What is needed: Report the count of lines holding "level" in the records, with no other words.

Input records:
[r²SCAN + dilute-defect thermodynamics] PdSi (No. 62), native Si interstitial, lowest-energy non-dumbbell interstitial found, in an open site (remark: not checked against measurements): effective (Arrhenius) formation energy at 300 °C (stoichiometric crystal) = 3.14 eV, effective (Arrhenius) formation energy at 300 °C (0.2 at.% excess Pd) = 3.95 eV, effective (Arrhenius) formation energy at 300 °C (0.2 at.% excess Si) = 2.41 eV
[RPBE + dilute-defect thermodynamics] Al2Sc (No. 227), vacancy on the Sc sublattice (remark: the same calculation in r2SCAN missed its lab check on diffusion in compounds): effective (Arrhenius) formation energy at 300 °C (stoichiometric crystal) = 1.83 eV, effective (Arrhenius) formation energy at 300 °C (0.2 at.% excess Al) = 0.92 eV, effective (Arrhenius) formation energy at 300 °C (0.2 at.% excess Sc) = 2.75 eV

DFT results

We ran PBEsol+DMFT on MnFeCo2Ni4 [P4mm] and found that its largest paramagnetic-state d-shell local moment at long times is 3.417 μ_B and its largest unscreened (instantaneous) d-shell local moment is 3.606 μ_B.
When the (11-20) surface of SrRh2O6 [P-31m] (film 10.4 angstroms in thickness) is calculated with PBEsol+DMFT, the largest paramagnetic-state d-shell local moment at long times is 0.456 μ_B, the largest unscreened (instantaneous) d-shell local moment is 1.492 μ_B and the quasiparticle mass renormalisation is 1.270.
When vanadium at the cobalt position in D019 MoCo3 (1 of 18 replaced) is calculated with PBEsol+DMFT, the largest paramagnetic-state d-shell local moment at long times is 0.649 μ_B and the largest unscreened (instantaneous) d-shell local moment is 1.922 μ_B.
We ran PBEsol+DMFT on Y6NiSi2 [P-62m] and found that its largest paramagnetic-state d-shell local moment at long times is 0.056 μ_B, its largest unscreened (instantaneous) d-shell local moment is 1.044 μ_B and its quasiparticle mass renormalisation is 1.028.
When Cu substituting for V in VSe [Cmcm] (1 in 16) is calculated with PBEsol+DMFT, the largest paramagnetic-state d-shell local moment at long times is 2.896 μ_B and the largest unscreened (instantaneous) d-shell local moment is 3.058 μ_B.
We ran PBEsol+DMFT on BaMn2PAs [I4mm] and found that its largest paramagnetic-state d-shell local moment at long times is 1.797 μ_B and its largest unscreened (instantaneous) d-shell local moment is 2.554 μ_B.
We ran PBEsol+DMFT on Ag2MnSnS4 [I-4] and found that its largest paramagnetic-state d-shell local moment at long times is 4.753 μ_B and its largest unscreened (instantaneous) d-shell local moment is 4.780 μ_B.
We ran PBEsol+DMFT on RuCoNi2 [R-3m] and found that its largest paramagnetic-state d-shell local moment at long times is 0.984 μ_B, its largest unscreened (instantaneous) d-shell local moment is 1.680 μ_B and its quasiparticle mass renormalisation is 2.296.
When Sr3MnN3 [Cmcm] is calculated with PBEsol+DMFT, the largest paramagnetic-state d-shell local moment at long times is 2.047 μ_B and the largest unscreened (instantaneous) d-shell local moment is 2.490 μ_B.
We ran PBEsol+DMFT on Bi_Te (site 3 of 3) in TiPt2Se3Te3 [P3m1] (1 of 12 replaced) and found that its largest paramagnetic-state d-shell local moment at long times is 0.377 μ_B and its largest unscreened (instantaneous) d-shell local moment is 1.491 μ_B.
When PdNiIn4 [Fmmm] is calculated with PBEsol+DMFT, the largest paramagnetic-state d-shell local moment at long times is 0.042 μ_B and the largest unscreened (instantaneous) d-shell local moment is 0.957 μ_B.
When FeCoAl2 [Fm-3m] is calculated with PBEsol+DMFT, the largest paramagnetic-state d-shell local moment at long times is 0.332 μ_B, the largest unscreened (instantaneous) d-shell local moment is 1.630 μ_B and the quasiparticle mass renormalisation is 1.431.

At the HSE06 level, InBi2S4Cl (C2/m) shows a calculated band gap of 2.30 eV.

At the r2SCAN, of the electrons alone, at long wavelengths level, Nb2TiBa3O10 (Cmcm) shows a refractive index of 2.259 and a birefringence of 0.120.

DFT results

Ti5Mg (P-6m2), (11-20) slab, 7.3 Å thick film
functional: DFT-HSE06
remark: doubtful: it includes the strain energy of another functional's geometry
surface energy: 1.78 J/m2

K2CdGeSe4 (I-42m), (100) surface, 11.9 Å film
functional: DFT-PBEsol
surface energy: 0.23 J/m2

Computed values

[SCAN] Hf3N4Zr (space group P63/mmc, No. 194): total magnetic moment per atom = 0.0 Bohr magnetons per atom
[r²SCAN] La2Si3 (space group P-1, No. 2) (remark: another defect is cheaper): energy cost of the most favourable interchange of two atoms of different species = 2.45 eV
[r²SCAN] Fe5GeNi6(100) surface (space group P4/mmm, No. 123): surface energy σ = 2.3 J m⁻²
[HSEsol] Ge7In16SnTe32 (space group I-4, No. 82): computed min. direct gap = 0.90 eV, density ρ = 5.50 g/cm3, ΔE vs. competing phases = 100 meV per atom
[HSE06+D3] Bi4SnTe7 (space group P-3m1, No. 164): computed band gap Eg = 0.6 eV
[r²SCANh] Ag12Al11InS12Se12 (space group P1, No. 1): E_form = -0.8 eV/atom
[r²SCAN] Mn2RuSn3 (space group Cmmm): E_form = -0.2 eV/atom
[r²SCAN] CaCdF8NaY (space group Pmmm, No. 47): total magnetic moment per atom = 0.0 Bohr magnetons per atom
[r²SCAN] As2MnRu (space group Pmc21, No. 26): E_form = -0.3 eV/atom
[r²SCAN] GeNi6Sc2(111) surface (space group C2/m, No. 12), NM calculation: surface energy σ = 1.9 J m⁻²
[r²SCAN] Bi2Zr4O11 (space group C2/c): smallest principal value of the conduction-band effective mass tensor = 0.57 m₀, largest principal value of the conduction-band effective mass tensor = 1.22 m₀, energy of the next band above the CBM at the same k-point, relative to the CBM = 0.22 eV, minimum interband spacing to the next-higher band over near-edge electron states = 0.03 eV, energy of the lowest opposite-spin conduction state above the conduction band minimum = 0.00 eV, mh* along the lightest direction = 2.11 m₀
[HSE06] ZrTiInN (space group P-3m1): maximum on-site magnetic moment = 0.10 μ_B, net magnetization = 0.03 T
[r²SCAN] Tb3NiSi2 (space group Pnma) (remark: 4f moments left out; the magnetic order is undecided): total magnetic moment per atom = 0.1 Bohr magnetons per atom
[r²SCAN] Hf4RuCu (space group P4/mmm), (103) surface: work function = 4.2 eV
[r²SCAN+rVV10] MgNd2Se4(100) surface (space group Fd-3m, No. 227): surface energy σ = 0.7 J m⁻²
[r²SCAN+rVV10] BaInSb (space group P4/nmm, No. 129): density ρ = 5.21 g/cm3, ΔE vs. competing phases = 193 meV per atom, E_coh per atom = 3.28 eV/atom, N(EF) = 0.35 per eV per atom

* * *

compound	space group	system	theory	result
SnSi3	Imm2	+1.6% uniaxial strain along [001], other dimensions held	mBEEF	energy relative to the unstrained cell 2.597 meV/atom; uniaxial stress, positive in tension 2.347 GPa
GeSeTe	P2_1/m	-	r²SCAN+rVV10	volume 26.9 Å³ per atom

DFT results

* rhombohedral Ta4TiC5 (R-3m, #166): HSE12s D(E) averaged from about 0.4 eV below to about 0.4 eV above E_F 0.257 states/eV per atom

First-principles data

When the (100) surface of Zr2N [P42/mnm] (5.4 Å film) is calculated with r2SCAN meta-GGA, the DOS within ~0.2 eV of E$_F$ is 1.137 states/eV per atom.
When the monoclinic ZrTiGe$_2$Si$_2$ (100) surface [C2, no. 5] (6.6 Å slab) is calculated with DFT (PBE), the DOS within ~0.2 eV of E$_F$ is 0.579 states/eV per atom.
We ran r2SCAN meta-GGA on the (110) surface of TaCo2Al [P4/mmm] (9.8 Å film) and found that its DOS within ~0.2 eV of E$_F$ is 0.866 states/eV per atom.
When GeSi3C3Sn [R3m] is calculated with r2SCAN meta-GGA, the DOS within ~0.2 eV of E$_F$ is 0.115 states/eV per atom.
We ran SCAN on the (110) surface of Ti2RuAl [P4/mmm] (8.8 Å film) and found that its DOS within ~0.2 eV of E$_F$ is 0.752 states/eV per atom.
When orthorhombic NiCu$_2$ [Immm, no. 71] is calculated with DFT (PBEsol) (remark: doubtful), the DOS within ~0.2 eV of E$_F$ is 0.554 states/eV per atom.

Answer: 2